§ **Task requirements**
Reproduce each line of the material exactly as it reads.

§ **Provided material**

Calculated properties

Within ωB97M-V//ωB97X-D3(BJ), gaseous allyl (name: allyl radical) is found to have a C 2p share of the extra electron's orbital in the relaxed anion of 98 % and a root-mean-square radius of the extra electron's orbital in the relaxed anion of 2.0 Å.
Within ωB97M-V//ωB97X-D3(BJ), gaseous CF3CH=CHCF3 (name: (E)-1,1,1,4,4,4-hexafluoro-2-butene) is found to have a C 2p share of the extra electron's orbital in the relaxed anion of 86 %, a F 2p share of the extra electron's orbital in the relaxed anion of 9 % and a root-mean-square radius of the extra electron's orbital in the relaxed anion of 1.8 Å.
Within ωB97M-V//ωB97X-D3(BJ), gaseous HC3N (name: cyanoacetylene) is found to have a C 2p share of the extra electron's orbital in the relaxed anion of 66 %, a N 2p share of the extra electron's orbital in the relaxed anion of 13 %, a C 2s share of the extra electron's orbital in the relaxed anion of 10 %, a share of the extra electron's orbital in the relaxed anion that lies outside the free atoms' occupied shells of 9 % and a root-mean-square radius of the extra electron's orbital in the relaxed anion of 1.9 Å.
Within ωB97M-V//ωB97X-D3(BJ), gaseous IrH(CO)4 (name: tetracarbonylhydridoiridium) is found to have a C 2p share of the extra electron's orbital in the relaxed anion of 46 %, a O 2p share of the extra electron's orbital in the relaxed anion of 24 %, a Ir 5d share of the extra electron's orbital in the relaxed anion of 10 %, a H 1s share of the extra electron's orbital in the relaxed anion of 9 %, a C 2s share of the extra electron's orbital in the relaxed anion of 5 % and a share of the extra electron's orbital in the relaxed anion that lies outside the free atoms' occupied shells of 5 %.
gaseous SnH2(CO) (name: carbonyldihydridotin) was studied in ωB97M-V//ωB97X-D3(BJ), where its C 2p share of the extra electron's orbital in the relaxed anion equals 37 %, its Sn 5p share of the extra electron's orbital in the relaxed anion equals 31 %, its O 2p share of the extra electron's orbital in the relaxed anion equals 19 %, its C 2s share of the extra electron's orbital in the relaxed anion equals 4 %, its share of the extra electron's orbital in the relaxed anion that lies outside the free atoms' occupied shells equals 8 % and its root-mean-square radius of the extra electron's orbital in the relaxed anion equals 2.2 Å.
Within ωB97M-V//ωB97X-D3(BJ), gaseous GeCl2(py) (name: dichloro(pyridine)germanium) is found to have a C 2p share of the extra electron's orbital in the relaxed anion of 73 %, a N 2p share of the extra electron's orbital in the relaxed anion of 22 % and a root-mean-square radius of the extra electron's orbital in the relaxed anion of 2.0 Å.
Within ωB97M-V//ωB97X-D3(BJ), gaseous BF3(NCMe) (name: (acetonitrile)trifluoroboron) is found to have a C 2p share of the extra electron's orbital in the relaxed anion of 38 %, a N 2p share of the extra electron's orbital in the relaxed anion of 33 %, a C 2s share of the extra electron's orbital in the relaxed anion of 11 %, a H 1s share of the extra electron's orbital in the relaxed anion of 5 %, a share of the extra electron's orbital in the relaxed anion that lies outside the free atoms' occupied shells of 9 % and a root-mean-square radius of the extra electron's orbital in the relaxed anion of 1.7 Å.
gaseous Hf(OMe)4(NCMe) (name: (acetonitrile)tetramethoxohafnium) was studied in ωB97M-V//ωB97X-D3(BJ), where its C 2p share of the extra electron's orbital in the relaxed anion equals 35 %, its N 2p share of the extra electron's orbital in the relaxed anion equals 33 %, its C 2s share of the extra electron's orbital in the relaxed anion equals 12 %, its Hf 5d share of the extra electron's orbital in the relaxed anion equals 5 %, its H 1s share of the extra electron's orbital in the relaxed anion equals 5 % and its share of the extra electron's orbital in the relaxed anion that lies outside the free atoms' occupied shells equals 8 %.
Within ωB97M-V//ωB97X-D3(BJ), gaseous Ni(CO)2 (name: dicarbonylnickel) is found to have a C 2p share of the extra electron's orbital in the relaxed anion of 65 %, a O 2p share of the extra electron's orbital in the relaxed anion of 22 %, a share of the extra electron's orbital in the relaxed anion that lies outside the free atoms' occupied shells of 13 % and a root-mean-square radius of the extra electron's orbital in the relaxed anion of 2.4 Å.
Within ωB97M-V//ωB97X-D3(BJ), gaseous CCl2 (name: dichloromethylene) is found to have a C 2p share of the extra electron's orbital in the relaxed anion of 74 %, a Cl 3p share of the extra electron's orbital in the relaxed anion of 21 %, a share of the extra electron's orbital in the relaxed anion that lies outside the free atoms' occupied shells of 4 % and a root-mean-square radius of the extra electron's orbital in the relaxed anion of 1.5 Å.
gaseous c-C5F8 (name: octafluorocyclopentene) was studied in ωB97M-V//ωB97X-D3(BJ), where its C 2p share of the extra electron's orbital in the relaxed anion equals 68 %, its F 2p share of the extra electron's orbital in the relaxed anion equals 15 %, its C 2s share of the extra electron's orbital in the relaxed anion equals 10 %, its share of the extra electron's orbital in the relaxed anion that lies outside the free atoms' occupied shells equals 7 % and its root-mean-square radius of the extra electron's orbital in the relaxed anion equals 1.7 Å.
Within ωB97M-V//ωB97X-D3(BJ), gaseous RhCp(CO)2 (name: dicarbonyl(cyclopentadienyl)rhodium) is found to have a C 2p share of the extra electron's orbital in the relaxed anion of 39 %, a Rh 4d share of the extra electron's orbital in the relaxed anion of 34 %, a C 2s share of the extra electron's orbital in the relaxed anion of 13 %, a O 2p share of the extra electron's orbital in the relaxed anion of 8 %, a share of the extra electron's orbital in the relaxed anion that lies outside the free atoms' occupied shells of 6 % and a root-mean-square radius of the extra electron's orbital in the relaxed anion of 2.2 Å.
gaseous C6F5 (name: pentafluorophenyl radical) was studied in ωB97M-V//ωB97X-D3(BJ), where its C 2p share of the extra electron's orbital in the relaxed anion equals 69 %, its C 2s share of the extra electron's orbital in the relaxed anion equals 21 %, its F 2p share of the extra electron's orbital in the relaxed anion equals 5 %, its share of the extra electron's orbital in the relaxed anion that lies outside the free atoms' occupied shells equals 4 % and its root-mean-square radius of the extra electron's orbital in the relaxed anion equals 1.4 Å.
Within ωB97M-V//ωB97X-D3(BJ), gaseous CuCp(CO) (name: carbonyl(cyclopentadienyl)copper) (remark: the ion is at best metastable) is found to have a C 2p share of the extra electron's orbital in the relaxed anion of 62 %, a O 2p share of the extra electron's orbital in the relaxed anion of 22 %, a Cu 4s share of the extra electron's orbital in the relaxed anion of 4 %, a share of the extra electron's orbital in the relaxed anion that lies outside the free atoms' occupied shells of 7 % and a root-mean-square radius of the extra electron's orbital in the relaxed anion of 1.9 Å.
gaseous Htfac (name: trifluoroacetylacetone (enol)) was studied in ωB97M-V//ωB97X-D3(BJ), where its C 2p share of the extra electron's orbital in the relaxed anion equals 64 %, its O 2p share of the extra electron's orbital in the relaxed anion equals 24 % and its root-mean-square radius of the extra electron's orbital in the relaxed anion equals 2.0 Å.
Within ωB97M-V//ωB97X-D3(BJ), gaseous Ni(C2Me2)(CO)2 (name: (2-butyne)dicarbonylnickel) (remark: more diffuse functions might bind the anion more; the ion is at best metastable) is found to have a C 2p share of the extra electron's orbital in the relaxed anion of 60 %, a O 2p share of the extra electron's orbital in the relaxed anion of 19 %, a Ni 3d share of the extra electron's orbital in the relaxed anion of 7 %, a share of the extra electron's orbital in the relaxed anion that lies outside the free atoms' occupied shells of 12 % and a root-mean-square radius of the extra electron's orbital in the relaxed anion of 2.3 Å.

§ **Answer section**
Calculated properties

Within ωB97M-V//ωB97X-D3(BJ), gaseous allyl (name: allyl radical) is found to have a C 2p share of the extra electron's orbital in the relaxed anion of 98 % and a root-mean-square radius of the extra electron's orbital in the relaxed anion of 2.0 Å.
Within ωB97M-V//ωB97X-D3(BJ), gaseous CF3CH=CHCF3 (name: (E)-1,1,1,4,4,4-hexafluoro-2-butene) is found to have a C 2p share of the extra electron's orbital in the relaxed anion of 86 %, a F 2p share of the extra electron's orbital in the relaxed anion of 9 % and a root-mean-square radius of the extra electron's orbital in the relaxed anion of 1.8 Å.
Within ωB97M-V//ωB97X-D3(BJ), gaseous HC3N (name: cyanoacetylene) is found to have a C 2p share of the extra electron's orbital in the relaxed anion of 66 %, a N 2p share of the extra electron's orbital in the relaxed anion of 13 %, a C 2s share of the extra electron's orbital in the relaxed anion of 10 %, a share of the extra electron's orbital in the relaxed anion that lies outside the free atoms' occupied shells of 9 % and a root-mean-square radius of the extra electron's orbital in the relaxed anion of 1.9 Å.
Within ωB97M-V//ωB97X-D3(BJ), gaseous IrH(CO)4 (name: tetracarbonylhydridoiridium) is found to have a C 2p share of the extra electron's orbital in the relaxed anion of 46 %, a O 2p share of the extra electron's orbital in the relaxed anion of 24 %, a Ir 5d share of the extra electron's orbital in the relaxed anion of 10 %, a H 1s share of the extra electron's orbital in the relaxed anion of 9 %, a C 2s share of the extra electron's orbital in the relaxed anion of 5 % and a share of the extra electron's orbital in the relaxed anion that lies outside the free atoms' occupied shells of 5 %.
gaseous SnH2(CO) (name: carbonyldihydridotin) was studied in ωB97M-V//ωB97X-D3(BJ), where its C 2p share of the extra electron's orbital in the relaxed anion equals 37 %, its Sn 5p share of the extra electron's orbital in the relaxed anion equals 31 %, its O 2p share of the extra electron's orbital in the relaxed anion equals 19 %, its C 2s share of the extra electron's orbital in the relaxed anion equals 4 %, its share of the extra electron's orbital in the relaxed anion that lies outside the free atoms' occupied shells equals 8 % and its root-mean-square radius of the extra electron's orbital in the relaxed anion equals 2.2 Å.
Within ωB97M-V//ωB97X-D3(BJ), gaseous GeCl2(py) (name: dichloro(pyridine)germanium) is found to have a C 2p share of the extra electron's orbital in the relaxed anion of 73 %, a N 2p share of the extra electron's orbital in the relaxed anion of 22 % and a root-mean-square radius of the extra electron's orbital in the relaxed anion of 2.0 Å.
Within ωB97M-V//ωB97X-D3(BJ), gaseous BF3(NCMe) (name: (acetonitrile)trifluoroboron) is found to have a C 2p share of the extra electron's orbital in the relaxed anion of 38 %, a N 2p share of the extra electron's orbital in the relaxed anion of 33 %, a C 2s share of the extra electron's orbital in the relaxed anion of 11 %, a H 1s share of the extra electron's orbital in the relaxed anion of 5 %, a share of the extra electron's orbital in the relaxed anion that lies outside the free atoms' occupied shells of 9 % and a root-mean-square radius of the extra electron's orbital in the relaxed anion of 1.7 Å.
gaseous Hf(OMe)4(NCMe) (name: (acetonitrile)tetramethoxohafnium) was studied in ωB97M-V//ωB97X-D3(BJ), where its C 2p share of the extra electron's orbital in the relaxed anion equals 35 %, its N 2p share of the extra electron's orbital in the relaxed anion equals 33 %, its C 2s share of the extra electron's orbital in the relaxed anion equals 12 %, its Hf 5d share of the extra electron's orbital in the relaxed anion equals 5 %, its H 1s share of the extra electron's orbital in the relaxed anion equals 5 % and its share of the extra electron's orbital in the relaxed anion that lies outside the free atoms' occupied shells equals 8 %.
Within ωB97M-V//ωB97X-D3(BJ), gaseous Ni(CO)2 (name: dicarbonylnickel) is found to have a C 2p share of the extra electron's orbital in the relaxed anion of 65 %, a O 2p share of the extra electron's orbital in the relaxed anion of 22 %, a share of the extra electron's orbital in the relaxed anion that lies outside the free atoms' occupied shells of 13 % and a root-mean-square radius of the extra electron's orbital in the relaxed anion of 2.4 Å.
Within ωB97M-V//ωB97X-D3(BJ), gaseous CCl2 (name: dichloromethylene) is found to have a C 2p share of the extra electron's orbital in the relaxed anion of 74 %, a Cl 3p share of the extra electron's orbital in the relaxed anion of 21 %, a share of the extra electron's orbital in the relaxed anion that lies outside the free atoms' occupied shells of 4 % and a root-mean-square radius of the extra electron's orbital in the relaxed anion of 1.5 Å.
gaseous c-C5F8 (name: octafluorocyclopentene) was studied in ωB97M-V//ωB97X-D3(BJ), where its C 2p share of the extra electron's orbital in the relaxed anion equals 68 %, its F 2p share of the extra electron's orbital in the relaxed anion equals 15 %, its C 2s share of the extra electron's orbital in the relaxed anion equals 10 %, its share of the extra electron's orbital in the relaxed anion that lies outside the free atoms' occupied shells equals 7 % and its root-mean-square radius of the extra electron's orbital in the relaxed anion equals 1.7 Å.
Within ωB97M-V//ωB97X-D3(BJ), gaseous RhCp(CO)2 (name: dicarbonyl(cyclopentadienyl)rhodium) is found to have a C 2p share of the extra electron's orbital in the relaxed anion of 39 %, a Rh 4d share of the extra electron's orbital in the relaxed anion of 34 %, a C 2s share of the extra electron's orbital in the relaxed anion of 13 %, a O 2p share of the extra electron's orbital in the relaxed anion of 8 %, a share of the extra electron's orbital in the relaxed anion that lies outside the free atoms' occupied shells of 6 % and a root-mean-square radius of the extra electron's orbital in the relaxed anion of 2.2 Å.
gaseous C6F5 (name: pentafluorophenyl radical) was studied in ωB97M-V//ωB97X-D3(BJ), where its C 2p share of the extra electron's orbital in the relaxed anion equals 69 %, its C 2s share of the extra electron's orbital in the relaxed anion equals 21 %, its F 2p share of the extra electron's orbital in the relaxed anion equals 5 %, its share of the extra electron's orbital in the relaxed anion that lies outside the free atoms' occupied shells equals 4 % and its root-mean-square radius of the extra electron's orbital in the relaxed anion equals 1.4 Å.
Within ωB97M-V//ωB97X-D3(BJ), gaseous CuCp(CO) (name: carbonyl(cyclopentadienyl)copper) (remark: the ion is at best metastable) is found to have a C 2p share of the extra electron's orbital in the relaxed anion of 62 %, a O 2p share of the extra electron's orbital in the relaxed anion of 22 %, a Cu 4s share of the extra electron's orbital in the relaxed anion of 4 %, a share of the extra electron's orbital in the relaxed anion that lies outside the free atoms' occupied shells of 7 % and a root-mean-square radius of the extra electron's orbital in the relaxed anion of 1.9 Å.
gaseous Htfac (name: trifluoroacetylacetone (enol)) was studied in ωB97M-V//ωB97X-D3(BJ), where its C 2p share of the extra electron's orbital in the relaxed anion equals 64 %, its O 2p share of the extra electron's orbital in the relaxed anion equals 24 % and its root-mean-square radius of the extra electron's orbital in the relaxed anion equals 2.0 Å.
Within ωB97M-V//ωB97X-D3(BJ), gaseous Ni(C2Me2)(CO)2 (name: (2-butyne)dicarbonylnickel) (remark: more diffuse functions might bind the anion more; the ion is at best metastable) is found to have a C 2p share of the extra electron's orbital in the relaxed anion of 60 %, a O 2p share of the extra electron's orbital in the relaxed anion of 19 %, a Ni 3d share of the extra electron's orbital in the relaxed anion of 7 %, a share of the extra electron's orbital in the relaxed anion that lies outside the free atoms' occupied shells of 12 % and a root-mean-square radius of the extra electron's orbital in the relaxed anion of 2.3 Å.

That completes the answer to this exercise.